→ Task description
Find the lines below that include the word "Method" and state how many there are, adding nothing.

Top of Data shown

PBEsol gives columbite Nb₂MgO₆ (sheared by +1.5% between the [100] and [010] axes) a directionally averaged hole effective mass (harmonic mean) of 2.086 mₑ, an energy difference ΔE with respect to the unstrained lattice of 0.548 meV/atom and a tangential stress of 1.036 GPa. PBE gives ScAuI₄ (#12) (remark: doubtful: the gap is so narrow that the bands may be inverted) a directionally averaged hole effective mass (harmonic mean) of 0.584 mₑ. PBEsol predicts that orthorhombic Ag2SO4 (Fddd) (-3% biaxial strain in the (100) plane, other dimensions held) has a directionally averaged hole effective mass (harmonic mean) of 1.117 mₑ, an energy difference ΔE with respect to the unstrained lattice of 16.46 meV/atom and an average in-plane normal stress (+ tensile, − compressive) of -6.570 GPa. As measured, unstrained ZnTe (F-43m) has a hole mass of 0.68 m_e. WC gives cubic ZnTe (+2.4% biaxial strain parallel to (001)) a directionally averaged hole effective mass (harmonic mean) of 0.143 mₑ. vdW-DF-cx gives Zn₃CdMg₂O₆ (#8) (-2.25% [001] uniaxial strain) a directionally averaged hole effective mass (harmonic mean) of 0.753 mₑ, an energy difference ΔE with respect to the unstrained lattice of 1.873 meV/atom and an axial stress under uniaxial loading (tensile positive) of -2.048 GPa. mBJ gives Al₃InN₄ (#8) (remark: doubtful) a directionally averaged hole effective mass (harmonic mean) of 1.112 mₑ. TPSS predicts that NbTaAg₂O₆ (#146) (+2.4% biaxial strain parallel to (0001)) has a directionally averaged hole effective mass (harmonic mean) of 2.191 mₑ. GFN1-xTB (tight binding) gives wurtzite BP (-1% biaxial strain parallel to (0001)) a directionally averaged hole effective mass (harmonic mean) of 0.301 mₑ, an energy difference ΔE with respect to the unstrained lattice of 3.282 meV/atom and an average in-plane normal stress (+ tensile, − compressive) of -4.477 GPa. PBEsol gives GaInO₃ (#155) (+1% biaxial strain parallel to (0001)) (remark: doubtful) a directionally averaged hole effective mass (harmonic mean) of 2.012 mₑ. PBEsol predicts that GaSr₆N₅ (#193) (+2% biaxial strain parallel to (0001)) has a directionally averaged hole effective mass (harmonic mean) of 2.270 mₑ, an energy difference ΔE with respect to the unstrained lattice of 7.725 meV/atom and an average in-plane normal stress (+ tensile, − compressive) of 3.025 GPa. GFN1-xTB (tight binding) gives Mo₂WS₄Se₂ (#156) (+1.5% [11̄00] uniaxial strain) (remark: doubtful: it relaxed to a cell whose proportions differ from the given one's by over 8%) a directionally averaged hole effective mass (harmonic mean) of 0.694 mₑ, an energy difference ΔE with respect to the unstrained lattice of 1.852 meV/atom and an axial stress under uniaxial loading (tensile positive) of 2.173 GPa. PBEsol predicts that HfSnO₂S (#123) (at a pressure of 2 GPa) has a directionally averaged hole effective mass (harmonic mean) of 0.107 mₑ. r2SCAN gives Al₃YN₄ (#221) a directionally averaged hole effective mass (harmonic mean) of 0.437 mₑ. SCAN predicts that SnHfS₄ (#74) has a directionally averaged hole effective mass (harmonic mean) of 0.736 mₑ. PBEsol gives Ta₂O₅ (#65) (-0.5% biaxial strain parallel to (001)) a directionally averaged hole effective mass (harmonic mean) of 2.147 mₑ, an energy difference ΔE with respect to the unstrained lattice of 1.477 meV/atom and an average in-plane normal stress (+ tensile, − compressive) of -3.075 GPa. SCAN gives Zr₂ScKO₆ (#38) a directionally averaged hole effective mass (harmonic mean) of 1.800 mₑ.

crystal	space group	functional	maximum local moment m_max [Bohr magnetons]	magnetisation μ_0M [T]	energy of the lowest non-ferromagnetic order relative to the ferromagnetic state [meV per magnetic atom]
BaGdCuSe3	Cmcm	DFT-PBE	6.88	0.00	-4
Calculated properties

According to r2SCAN meta-GGA, YMgIn (P-62m) has a ρ0λ of 83.6 10⁻¹⁶ Ω m², a (ρλ)_min (best transport axis) of 47.9 10⁻¹⁶ Ω m², a resistivity × electron MFP, worst axis of 133.3 10⁻¹⁶ Ω m² and a transport spin polarization (negative if minority spins dominate) of 0.00 %. At the r2SCAN meta-GGA level, ScHfSi2 (Amm2) shows a ρ0λ of 19.2 10⁻¹⁶ Ω m², a (ρλ)_min (best transport axis) of 11.3 10⁻¹⁶ Ω m², a resistivity × electron MFP, worst axis of 30.4 10⁻¹⁶ Ω m² and a transport spin polarization (negative if minority spins dominate) of 0.00 %.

Computed values

freestanding (111)-oriented monoclinic HfO2 (P21/c) thin film with a thickness of 2 cation layers, with 4 H2O taken up on each face per 49 Å² cell by HSE06 on r2SCAN+rVV10 geometries (remark: not checked against measurements; sensitive to the arrangement of H) → magnitude of the vacuum-level offset between the two faces 0.01 eV, ionisation energy change ΔIE from the bare film (bulk band-edge reference, two-face average) -0.93 eV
Calculated properties

Compound; Case; Method; Remark; Result
W (110), bare; "Mo(CO)6 adsorbed on a full inhibitor layer of acetic acid (bound by AcOH → C2H3O2* + ½ H2; 7.4 per nm²), 1.48 nm² cell"; transition-state theory on optB88-vdW//r2SCAN+rVV10; "not checked against measurements; with estimated vibrations"; "150 °C rate constant for desorption as the intact molecule, as log10(k/s⁻¹) 12.1; 250 °C rate constant for desorption as the intact molecule, as log10(k/s⁻¹) 12.9"
gaseous SiF(OEt); name: ethoxofluorosilicon; binary-encounter-Bethe (BEB) theory on Hartree-Fock orbitals with an ωB97M-V threshold; not checked against measurements; "100 eV total electron ionisation (EI) cross-section 9.98 Å²; 200 eV total electron ionisation (EI) cross-section 8.26 Å²; 500 eV total electron ionisation (EI) cross-section 5.01 Å²; 1000 eV total electron ionisation (EI) cross-section 3.08 Å²"
amorphous Si3N4 with surface densities of 4.3 NH2 and 4.3 NH per nm²; "reaction N-H* + Ru(EtCp)2 → N-Ru(EtCp)* + EtCpH (Ru(EtCp)2 = bis(ethylcyclopentadienyl)ruthenium) at a full inhibitor layer of dichlorodimethylsilane (bound by SiMe2Cl2 + H* → SiC2H6Cl* + HCl; 2.6 per nm²), less one molecule per cell,, 1.16 nm² cell, gas at 10 Pa"; transition-state theory on HSE06-D3(BJ)//r2SCAN+rVV10; "not checked against measurements; its edge-sharing tetrahedra may be unusually reactive; one patch of a glass that a learned potential made; the slab has a lower form; with estimated vibrations"; "Arrhenius activation energy of the reaction from the adsorbed state at 250 °C 2.89 eV; log10 of the rate constant from the adsorbed state in s⁻¹ at 250 °C -14.9; common logarithm of the rate coefficient for the reverse process (per second) at 250 °C 4.3; Ea for desorption of the gaseous product (Arrhenius, 250 °C) 0.81 eV; lg(k_des/s⁻¹) for gaseous product desorption, T = 250 °C 10.5; log10 of the reactive sticking coefficient at 250 °C -24.5"
amorphous InGaZnO4 (cooled at 270 K/ps); In atom (bonded to 6 O at 2.12 to 2.35 Å), defect-free, quenched sample 3; HSE06 on r2SCAN geometries; "such values missed their lab check, which had only other elements; a learned potential made the glass; the sign means little, as η is near 1"; quadrupole coupling constant C_Q of ¹¹⁵In 165 MHz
Simulation summary

Compound	Space group	Method	Calculated smallest direct gap [eV]	Calculated E$_g$ (with SOC) [eV]
C$_4$H$_{10}$ONBr	P2$_1$/c, No. 14	HSE06	6.19	6.10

Calculated properties

We ran PBE+D3(BJ) on ordered In0.5Ga0.5Te (space group #160) and found that its mean atomic volume is 32.1 Å³/atom. We ran PET-OMat-S (machine-learned potential) on Mo2 Pd1 Ru1 (space group #123) and found that its elastic constant C11 is 180.6 GPa, its elastic constant C12 is 324.8 GPa, its elastic constant C13 is 115.3 GPa, its elastic constant C33 is 300.0 GPa, its elastic constant C44 is 79.96 GPa and its max. Γ phonon freq. (computed cell) is 237.8 cm-1.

Bottom of Data shown

→ Result of this task
2